> [TASK STATEMENT]: Starting at the line that contains "H 10.918 1.585 18.784", transcribe each line exactly through the last line of the data. Include nothing else.

Stored items
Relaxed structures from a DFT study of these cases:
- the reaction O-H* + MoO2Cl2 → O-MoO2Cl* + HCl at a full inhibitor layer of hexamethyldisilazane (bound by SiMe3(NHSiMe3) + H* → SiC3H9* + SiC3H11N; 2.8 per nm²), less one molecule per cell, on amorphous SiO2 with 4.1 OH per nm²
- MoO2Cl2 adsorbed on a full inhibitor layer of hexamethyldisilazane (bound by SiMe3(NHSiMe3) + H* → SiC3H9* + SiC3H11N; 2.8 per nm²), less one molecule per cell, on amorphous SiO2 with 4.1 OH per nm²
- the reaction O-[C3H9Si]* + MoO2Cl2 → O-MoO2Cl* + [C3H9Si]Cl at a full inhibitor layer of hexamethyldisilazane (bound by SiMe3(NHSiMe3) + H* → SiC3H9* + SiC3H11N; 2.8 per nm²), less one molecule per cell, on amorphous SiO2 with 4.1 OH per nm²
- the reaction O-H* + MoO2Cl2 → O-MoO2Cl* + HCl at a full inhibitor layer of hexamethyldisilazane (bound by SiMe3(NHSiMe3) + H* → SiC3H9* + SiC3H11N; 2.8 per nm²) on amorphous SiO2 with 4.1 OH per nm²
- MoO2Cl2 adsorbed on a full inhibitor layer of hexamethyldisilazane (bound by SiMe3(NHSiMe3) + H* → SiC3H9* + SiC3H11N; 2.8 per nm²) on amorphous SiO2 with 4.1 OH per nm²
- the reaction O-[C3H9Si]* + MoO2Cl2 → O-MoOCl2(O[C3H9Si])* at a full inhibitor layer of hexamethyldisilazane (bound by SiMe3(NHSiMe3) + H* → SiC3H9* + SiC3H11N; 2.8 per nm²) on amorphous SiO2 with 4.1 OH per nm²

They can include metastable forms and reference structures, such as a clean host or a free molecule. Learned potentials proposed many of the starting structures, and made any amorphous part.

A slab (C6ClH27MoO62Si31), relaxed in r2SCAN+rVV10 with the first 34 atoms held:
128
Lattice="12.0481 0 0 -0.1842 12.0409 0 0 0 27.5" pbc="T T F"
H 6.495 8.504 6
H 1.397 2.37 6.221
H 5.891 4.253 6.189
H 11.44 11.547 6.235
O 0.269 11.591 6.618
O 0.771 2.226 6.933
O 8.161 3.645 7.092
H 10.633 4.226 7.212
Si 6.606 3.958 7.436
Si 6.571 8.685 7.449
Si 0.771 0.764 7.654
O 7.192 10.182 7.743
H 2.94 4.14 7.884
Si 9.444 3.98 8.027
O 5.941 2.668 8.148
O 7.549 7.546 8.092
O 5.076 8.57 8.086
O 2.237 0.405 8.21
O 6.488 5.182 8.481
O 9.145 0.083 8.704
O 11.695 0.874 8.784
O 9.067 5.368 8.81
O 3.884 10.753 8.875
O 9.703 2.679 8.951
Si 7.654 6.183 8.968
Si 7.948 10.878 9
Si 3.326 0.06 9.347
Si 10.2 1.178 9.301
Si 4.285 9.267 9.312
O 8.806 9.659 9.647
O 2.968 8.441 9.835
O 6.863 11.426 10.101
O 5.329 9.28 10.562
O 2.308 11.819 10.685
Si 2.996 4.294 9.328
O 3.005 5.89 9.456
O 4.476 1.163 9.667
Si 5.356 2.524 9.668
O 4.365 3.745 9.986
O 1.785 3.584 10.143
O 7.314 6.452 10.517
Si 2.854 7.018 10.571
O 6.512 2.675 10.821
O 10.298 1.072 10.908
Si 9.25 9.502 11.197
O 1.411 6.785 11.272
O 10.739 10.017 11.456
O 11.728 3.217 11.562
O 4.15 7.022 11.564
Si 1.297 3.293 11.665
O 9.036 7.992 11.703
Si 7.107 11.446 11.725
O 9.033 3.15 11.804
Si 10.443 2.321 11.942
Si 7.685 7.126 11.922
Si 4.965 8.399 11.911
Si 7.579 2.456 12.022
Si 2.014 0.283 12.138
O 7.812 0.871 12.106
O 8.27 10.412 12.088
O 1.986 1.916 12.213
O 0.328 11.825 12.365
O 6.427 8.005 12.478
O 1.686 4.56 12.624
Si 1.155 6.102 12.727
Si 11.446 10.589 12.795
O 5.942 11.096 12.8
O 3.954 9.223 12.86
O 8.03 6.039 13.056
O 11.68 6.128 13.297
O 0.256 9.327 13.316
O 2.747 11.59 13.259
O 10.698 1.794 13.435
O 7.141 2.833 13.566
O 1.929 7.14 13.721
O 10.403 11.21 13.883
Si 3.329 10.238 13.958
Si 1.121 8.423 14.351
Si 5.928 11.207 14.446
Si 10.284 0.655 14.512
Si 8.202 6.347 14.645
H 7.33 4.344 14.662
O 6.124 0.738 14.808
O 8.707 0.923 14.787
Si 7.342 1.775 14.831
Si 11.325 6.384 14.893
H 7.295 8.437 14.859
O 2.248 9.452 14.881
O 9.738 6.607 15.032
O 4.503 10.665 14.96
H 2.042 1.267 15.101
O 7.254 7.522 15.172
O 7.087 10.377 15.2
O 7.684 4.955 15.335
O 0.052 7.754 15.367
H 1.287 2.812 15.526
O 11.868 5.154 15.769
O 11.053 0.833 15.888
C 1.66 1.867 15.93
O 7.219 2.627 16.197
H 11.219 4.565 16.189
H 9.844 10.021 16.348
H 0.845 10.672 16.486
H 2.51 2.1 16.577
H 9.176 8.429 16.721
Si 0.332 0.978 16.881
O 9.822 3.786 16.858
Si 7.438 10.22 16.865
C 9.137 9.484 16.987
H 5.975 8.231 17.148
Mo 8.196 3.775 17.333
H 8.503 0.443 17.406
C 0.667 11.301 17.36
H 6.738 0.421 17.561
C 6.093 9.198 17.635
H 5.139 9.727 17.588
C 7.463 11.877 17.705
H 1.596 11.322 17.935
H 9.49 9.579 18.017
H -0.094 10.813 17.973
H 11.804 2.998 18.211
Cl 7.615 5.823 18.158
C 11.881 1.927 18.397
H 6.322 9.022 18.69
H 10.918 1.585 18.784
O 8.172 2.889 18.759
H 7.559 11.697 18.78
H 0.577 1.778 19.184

> [RESULT]:
H 10.918 1.585 18.784
O 8.172 2.889 18.759
H 7.559 11.697 18.78
H 0.577 1.778 19.184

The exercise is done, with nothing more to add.